* _EXERCISE BRIEF_
Only a number is expected in reply: the count of lines below where the word "with" occurs.

[Stored items from a collection]

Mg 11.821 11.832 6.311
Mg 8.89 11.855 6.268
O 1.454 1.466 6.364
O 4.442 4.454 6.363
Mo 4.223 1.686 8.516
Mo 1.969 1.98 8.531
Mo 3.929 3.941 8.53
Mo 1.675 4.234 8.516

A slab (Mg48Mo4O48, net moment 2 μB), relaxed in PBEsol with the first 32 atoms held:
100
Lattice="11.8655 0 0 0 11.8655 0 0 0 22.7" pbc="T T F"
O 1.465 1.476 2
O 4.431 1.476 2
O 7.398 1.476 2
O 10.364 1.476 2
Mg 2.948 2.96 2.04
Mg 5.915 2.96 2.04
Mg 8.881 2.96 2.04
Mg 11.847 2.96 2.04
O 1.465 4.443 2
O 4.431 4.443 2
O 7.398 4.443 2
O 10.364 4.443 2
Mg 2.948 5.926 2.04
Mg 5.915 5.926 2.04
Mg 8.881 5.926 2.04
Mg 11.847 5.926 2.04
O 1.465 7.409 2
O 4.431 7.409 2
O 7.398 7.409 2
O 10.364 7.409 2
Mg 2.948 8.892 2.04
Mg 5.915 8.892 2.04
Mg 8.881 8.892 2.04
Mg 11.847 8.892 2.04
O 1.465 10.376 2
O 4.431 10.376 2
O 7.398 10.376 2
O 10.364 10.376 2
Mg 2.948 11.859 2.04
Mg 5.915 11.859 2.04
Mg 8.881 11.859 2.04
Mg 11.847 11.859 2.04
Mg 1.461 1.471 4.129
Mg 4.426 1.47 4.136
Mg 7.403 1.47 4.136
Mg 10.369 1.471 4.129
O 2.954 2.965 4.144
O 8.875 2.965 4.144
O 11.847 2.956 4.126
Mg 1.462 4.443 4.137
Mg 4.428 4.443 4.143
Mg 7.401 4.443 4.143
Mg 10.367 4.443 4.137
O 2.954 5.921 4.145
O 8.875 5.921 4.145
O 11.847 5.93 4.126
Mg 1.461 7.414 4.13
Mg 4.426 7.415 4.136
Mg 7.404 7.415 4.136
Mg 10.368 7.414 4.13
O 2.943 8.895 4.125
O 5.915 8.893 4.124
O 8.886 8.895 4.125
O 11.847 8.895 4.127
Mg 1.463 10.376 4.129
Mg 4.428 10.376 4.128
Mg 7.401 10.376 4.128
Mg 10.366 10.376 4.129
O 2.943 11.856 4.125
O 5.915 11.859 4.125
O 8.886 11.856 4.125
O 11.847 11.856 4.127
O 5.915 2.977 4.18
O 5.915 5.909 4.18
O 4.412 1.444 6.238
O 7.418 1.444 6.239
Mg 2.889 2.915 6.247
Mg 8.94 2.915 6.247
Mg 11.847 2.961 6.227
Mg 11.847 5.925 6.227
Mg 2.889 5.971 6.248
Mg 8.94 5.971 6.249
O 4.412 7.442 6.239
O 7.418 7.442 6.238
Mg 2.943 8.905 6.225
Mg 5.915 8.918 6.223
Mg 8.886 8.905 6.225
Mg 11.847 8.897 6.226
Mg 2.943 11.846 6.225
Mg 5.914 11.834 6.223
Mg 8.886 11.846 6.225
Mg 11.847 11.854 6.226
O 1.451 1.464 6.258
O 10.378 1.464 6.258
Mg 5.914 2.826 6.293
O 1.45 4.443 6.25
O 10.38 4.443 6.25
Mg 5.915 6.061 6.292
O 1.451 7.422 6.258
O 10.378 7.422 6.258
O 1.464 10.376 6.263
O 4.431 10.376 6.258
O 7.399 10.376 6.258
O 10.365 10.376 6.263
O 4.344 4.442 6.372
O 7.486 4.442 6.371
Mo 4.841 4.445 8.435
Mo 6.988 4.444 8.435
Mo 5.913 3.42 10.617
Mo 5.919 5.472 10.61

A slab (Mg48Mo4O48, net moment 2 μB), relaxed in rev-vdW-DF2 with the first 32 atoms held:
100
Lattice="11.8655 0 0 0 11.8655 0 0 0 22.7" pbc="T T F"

* * *

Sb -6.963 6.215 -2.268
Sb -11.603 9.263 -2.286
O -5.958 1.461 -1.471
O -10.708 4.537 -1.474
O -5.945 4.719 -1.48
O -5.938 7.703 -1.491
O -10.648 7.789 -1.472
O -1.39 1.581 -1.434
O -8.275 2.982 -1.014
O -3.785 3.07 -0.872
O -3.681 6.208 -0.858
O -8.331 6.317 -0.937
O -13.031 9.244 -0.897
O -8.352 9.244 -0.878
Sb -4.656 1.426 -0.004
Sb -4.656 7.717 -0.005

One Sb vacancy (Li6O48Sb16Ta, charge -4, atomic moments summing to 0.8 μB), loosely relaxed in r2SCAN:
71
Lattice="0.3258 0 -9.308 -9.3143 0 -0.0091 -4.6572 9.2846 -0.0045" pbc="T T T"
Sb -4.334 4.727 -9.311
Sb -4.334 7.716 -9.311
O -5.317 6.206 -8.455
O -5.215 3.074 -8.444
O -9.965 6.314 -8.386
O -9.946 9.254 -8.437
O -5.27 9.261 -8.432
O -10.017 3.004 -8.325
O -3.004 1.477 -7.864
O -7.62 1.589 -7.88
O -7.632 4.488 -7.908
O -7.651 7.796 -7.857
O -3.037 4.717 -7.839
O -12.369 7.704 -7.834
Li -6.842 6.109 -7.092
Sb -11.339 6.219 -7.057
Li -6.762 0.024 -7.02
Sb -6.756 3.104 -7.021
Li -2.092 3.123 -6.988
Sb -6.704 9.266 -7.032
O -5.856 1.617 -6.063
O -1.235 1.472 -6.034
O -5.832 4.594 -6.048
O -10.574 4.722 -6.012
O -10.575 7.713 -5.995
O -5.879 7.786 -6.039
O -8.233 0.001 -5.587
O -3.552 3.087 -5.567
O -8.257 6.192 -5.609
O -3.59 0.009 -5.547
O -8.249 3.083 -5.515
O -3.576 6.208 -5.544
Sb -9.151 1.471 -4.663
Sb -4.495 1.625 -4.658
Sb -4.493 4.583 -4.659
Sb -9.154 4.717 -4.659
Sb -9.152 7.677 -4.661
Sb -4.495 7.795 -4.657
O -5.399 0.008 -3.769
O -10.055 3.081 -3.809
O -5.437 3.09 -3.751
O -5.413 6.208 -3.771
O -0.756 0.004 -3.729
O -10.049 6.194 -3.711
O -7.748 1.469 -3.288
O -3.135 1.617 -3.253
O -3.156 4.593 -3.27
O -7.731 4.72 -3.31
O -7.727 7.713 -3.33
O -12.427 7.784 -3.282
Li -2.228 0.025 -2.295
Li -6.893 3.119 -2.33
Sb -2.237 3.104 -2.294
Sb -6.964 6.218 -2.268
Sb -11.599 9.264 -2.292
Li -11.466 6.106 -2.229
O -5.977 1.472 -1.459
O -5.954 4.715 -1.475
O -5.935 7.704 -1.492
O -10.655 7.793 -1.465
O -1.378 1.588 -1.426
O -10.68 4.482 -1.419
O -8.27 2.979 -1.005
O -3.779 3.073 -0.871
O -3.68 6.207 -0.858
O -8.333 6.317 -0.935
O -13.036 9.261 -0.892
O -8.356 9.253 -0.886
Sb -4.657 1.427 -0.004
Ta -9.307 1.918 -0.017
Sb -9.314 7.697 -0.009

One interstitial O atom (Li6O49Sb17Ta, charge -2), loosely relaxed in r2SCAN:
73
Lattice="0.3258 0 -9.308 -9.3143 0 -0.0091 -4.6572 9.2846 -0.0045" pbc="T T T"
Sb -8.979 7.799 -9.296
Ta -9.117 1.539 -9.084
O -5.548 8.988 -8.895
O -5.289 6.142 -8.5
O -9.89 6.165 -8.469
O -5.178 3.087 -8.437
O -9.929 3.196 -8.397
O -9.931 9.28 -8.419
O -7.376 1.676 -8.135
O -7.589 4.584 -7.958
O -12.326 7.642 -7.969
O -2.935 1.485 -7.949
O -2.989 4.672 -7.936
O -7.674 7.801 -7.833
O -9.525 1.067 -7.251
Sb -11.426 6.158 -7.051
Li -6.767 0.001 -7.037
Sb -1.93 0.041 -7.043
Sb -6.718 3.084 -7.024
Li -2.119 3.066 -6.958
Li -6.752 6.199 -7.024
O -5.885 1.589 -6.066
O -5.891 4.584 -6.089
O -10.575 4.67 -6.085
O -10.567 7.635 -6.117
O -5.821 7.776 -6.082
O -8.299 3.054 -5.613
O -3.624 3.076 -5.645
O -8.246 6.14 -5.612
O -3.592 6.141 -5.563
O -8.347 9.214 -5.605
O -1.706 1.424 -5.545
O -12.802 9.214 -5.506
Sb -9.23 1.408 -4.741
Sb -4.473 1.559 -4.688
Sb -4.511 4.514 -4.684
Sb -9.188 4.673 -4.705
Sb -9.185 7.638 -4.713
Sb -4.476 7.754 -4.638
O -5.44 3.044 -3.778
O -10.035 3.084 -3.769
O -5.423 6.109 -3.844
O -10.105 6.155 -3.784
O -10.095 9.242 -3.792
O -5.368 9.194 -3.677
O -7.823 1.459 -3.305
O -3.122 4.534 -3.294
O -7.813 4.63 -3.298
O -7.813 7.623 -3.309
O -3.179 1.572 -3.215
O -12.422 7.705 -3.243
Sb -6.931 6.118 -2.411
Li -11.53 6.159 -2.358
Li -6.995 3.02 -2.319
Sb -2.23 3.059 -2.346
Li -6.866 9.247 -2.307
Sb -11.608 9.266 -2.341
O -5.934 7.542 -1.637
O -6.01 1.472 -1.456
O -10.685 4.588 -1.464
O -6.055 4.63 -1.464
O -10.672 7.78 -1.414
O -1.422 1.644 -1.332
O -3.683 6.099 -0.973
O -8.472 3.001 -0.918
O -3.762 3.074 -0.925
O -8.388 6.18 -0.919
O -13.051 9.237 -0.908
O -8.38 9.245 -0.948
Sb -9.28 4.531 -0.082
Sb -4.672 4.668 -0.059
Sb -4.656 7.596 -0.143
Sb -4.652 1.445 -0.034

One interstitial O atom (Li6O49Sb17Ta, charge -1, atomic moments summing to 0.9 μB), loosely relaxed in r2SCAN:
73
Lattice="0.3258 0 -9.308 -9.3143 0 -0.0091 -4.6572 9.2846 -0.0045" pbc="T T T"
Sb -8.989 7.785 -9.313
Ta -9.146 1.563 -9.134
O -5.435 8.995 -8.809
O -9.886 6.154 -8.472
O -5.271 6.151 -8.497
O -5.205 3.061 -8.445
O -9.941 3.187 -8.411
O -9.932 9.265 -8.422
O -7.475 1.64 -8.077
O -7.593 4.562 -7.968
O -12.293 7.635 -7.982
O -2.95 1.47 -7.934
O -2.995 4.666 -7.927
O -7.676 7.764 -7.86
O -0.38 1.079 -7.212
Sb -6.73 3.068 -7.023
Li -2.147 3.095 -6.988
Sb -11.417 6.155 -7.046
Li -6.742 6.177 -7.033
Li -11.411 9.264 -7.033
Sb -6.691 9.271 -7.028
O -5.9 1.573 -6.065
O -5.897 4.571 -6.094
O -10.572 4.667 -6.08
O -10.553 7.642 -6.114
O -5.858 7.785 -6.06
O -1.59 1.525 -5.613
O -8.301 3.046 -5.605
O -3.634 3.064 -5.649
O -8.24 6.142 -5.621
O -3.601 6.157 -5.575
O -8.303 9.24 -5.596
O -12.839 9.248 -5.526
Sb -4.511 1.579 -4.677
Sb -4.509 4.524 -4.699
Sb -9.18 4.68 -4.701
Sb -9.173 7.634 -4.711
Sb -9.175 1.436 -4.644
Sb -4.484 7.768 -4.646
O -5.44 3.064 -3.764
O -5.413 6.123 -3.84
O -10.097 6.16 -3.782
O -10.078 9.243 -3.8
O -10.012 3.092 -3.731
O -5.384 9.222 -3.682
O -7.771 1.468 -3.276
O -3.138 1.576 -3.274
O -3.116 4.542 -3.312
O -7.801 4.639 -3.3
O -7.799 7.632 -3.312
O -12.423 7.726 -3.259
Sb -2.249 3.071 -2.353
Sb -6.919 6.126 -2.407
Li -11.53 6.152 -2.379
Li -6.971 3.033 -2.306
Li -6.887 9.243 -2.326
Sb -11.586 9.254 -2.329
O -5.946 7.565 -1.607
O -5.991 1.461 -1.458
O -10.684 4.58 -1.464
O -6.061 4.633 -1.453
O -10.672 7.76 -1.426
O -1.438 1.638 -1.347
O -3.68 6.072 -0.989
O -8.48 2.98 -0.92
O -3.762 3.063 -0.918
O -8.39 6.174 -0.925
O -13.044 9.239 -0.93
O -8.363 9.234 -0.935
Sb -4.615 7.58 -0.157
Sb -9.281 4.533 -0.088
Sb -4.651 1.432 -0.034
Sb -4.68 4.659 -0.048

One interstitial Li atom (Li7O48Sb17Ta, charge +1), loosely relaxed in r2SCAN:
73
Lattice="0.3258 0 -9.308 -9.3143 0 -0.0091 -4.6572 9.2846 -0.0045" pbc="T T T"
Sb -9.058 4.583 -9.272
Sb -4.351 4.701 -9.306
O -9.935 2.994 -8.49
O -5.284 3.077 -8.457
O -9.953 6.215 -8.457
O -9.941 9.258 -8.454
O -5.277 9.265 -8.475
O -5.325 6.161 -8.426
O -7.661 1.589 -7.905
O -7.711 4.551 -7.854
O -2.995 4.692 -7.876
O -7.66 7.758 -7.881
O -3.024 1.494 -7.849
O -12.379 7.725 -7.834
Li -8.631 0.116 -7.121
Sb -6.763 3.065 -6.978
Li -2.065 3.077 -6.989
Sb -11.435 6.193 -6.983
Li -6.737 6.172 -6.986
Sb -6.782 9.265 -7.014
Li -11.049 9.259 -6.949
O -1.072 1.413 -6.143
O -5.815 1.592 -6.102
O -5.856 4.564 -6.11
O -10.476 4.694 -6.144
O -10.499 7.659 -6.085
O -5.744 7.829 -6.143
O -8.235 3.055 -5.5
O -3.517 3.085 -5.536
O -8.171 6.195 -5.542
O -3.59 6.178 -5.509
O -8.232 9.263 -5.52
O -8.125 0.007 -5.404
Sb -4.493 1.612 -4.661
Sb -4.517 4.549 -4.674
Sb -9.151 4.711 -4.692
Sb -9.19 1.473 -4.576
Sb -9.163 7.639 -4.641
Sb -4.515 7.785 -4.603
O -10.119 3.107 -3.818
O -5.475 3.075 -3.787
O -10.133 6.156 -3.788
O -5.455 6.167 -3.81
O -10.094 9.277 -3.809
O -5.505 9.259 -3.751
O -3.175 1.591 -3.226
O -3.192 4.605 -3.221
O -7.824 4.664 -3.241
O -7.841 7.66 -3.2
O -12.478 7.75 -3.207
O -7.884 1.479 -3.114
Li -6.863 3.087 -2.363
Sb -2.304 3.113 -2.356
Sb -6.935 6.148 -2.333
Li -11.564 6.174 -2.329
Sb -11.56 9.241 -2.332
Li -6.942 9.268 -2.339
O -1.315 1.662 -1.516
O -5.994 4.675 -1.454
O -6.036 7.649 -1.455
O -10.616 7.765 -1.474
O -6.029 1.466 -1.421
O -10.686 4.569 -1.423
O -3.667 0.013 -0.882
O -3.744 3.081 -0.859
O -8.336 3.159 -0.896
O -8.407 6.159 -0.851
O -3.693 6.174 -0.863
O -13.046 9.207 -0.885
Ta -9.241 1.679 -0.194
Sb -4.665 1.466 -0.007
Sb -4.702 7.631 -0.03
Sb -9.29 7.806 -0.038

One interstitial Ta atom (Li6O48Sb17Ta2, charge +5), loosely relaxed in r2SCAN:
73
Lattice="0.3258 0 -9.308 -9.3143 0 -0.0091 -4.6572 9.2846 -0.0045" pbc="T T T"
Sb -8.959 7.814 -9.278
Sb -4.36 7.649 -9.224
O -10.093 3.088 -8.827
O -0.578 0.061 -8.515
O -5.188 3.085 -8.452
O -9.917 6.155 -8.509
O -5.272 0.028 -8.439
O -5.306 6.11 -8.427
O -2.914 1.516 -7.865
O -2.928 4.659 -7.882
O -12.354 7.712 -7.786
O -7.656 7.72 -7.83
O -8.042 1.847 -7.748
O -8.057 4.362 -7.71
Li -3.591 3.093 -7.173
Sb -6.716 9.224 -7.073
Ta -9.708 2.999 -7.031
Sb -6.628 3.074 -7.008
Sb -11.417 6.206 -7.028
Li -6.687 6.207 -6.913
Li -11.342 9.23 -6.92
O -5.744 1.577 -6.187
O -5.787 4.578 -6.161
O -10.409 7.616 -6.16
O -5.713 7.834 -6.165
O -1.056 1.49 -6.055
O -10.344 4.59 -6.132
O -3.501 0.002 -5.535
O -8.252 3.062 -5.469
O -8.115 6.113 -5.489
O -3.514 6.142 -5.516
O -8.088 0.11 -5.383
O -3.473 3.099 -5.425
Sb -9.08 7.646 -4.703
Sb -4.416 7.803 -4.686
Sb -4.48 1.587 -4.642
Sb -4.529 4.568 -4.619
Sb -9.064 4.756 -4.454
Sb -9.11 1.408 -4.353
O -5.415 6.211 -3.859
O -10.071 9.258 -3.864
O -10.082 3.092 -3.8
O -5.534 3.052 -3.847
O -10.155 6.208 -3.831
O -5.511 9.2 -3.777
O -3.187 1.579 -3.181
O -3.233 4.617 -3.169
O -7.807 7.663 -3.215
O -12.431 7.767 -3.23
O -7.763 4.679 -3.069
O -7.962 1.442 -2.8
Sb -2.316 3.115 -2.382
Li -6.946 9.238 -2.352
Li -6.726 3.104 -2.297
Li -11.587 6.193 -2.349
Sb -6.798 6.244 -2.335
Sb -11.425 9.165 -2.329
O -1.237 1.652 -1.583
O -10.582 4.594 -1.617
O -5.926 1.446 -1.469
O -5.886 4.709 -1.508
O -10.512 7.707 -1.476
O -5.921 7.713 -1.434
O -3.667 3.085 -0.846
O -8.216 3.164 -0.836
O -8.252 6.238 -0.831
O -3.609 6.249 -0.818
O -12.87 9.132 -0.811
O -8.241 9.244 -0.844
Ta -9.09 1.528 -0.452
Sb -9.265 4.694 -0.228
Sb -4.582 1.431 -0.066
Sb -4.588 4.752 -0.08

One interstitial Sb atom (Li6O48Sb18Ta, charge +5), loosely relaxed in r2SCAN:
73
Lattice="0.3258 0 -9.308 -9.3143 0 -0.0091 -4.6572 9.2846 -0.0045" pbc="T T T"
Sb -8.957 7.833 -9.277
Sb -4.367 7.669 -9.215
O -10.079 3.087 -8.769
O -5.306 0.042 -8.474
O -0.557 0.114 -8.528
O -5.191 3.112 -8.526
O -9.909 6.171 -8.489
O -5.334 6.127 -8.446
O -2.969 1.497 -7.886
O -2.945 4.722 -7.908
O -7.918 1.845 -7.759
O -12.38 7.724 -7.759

* _EXERCISE ANSWER_
2